**What this task involves:**
Without omitting anything, write out the listing below precisely.
━━━━━ Data records
First-principles data

When monoclinic Cu3Na2O4 (C2/m, No. 12) is calculated with HSE, the calculated band gap is 2.65 eV.
When trigonal Zr5ScLiS8 (P3_1, No. 144) is calculated with r²SCAN, the density is 4.56 g/cm³, the energy above competing phases is 16 meV/atom, the cohesive energy is 5.72 eV/atom and the states at Fermi level is 0.08 per eV per atom.
We ran r²SCAN on monoclinic CaNF (C2/m, No. 12) and found that its largest atomic moment is 0.33 μB and its magnetisation is 0.00 T.
We ran r²SCAN on monoclinic CuGe2O5 (P2/m, No. 10) and found that its largest atomic moment is 0.64 μB, its magnetisation is 0.00 T and its lead of parallel spins over the best other order is -6 meV per magnetic atom.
━━━━━━━━━━
**Response to the task:**
First-principles data

When monoclinic Cu3Na2O4 (C2/m, No. 12) is calculated with HSE, the calculated band gap is 2.65 eV.
When trigonal Zr5ScLiS8 (P3_1, No. 144) is calculated with r²SCAN, the density is 4.56 g/cm³, the energy above competing phases is 16 meV/atom, the cohesive energy is 5.72 eV/atom and the states at Fermi level is 0.08 per eV per atom.
We ran r²SCAN on monoclinic CaNF (C2/m, No. 12) and found that its largest atomic moment is 0.33 μB and its magnetisation is 0.00 T.
We ran r²SCAN on monoclinic CuGe2O5 (P2/m, No. 10) and found that its largest atomic moment is 0.64 μB, its magnetisation is 0.00 T and its lead of parallel spins over the best other order is -6 meV per magnetic atom.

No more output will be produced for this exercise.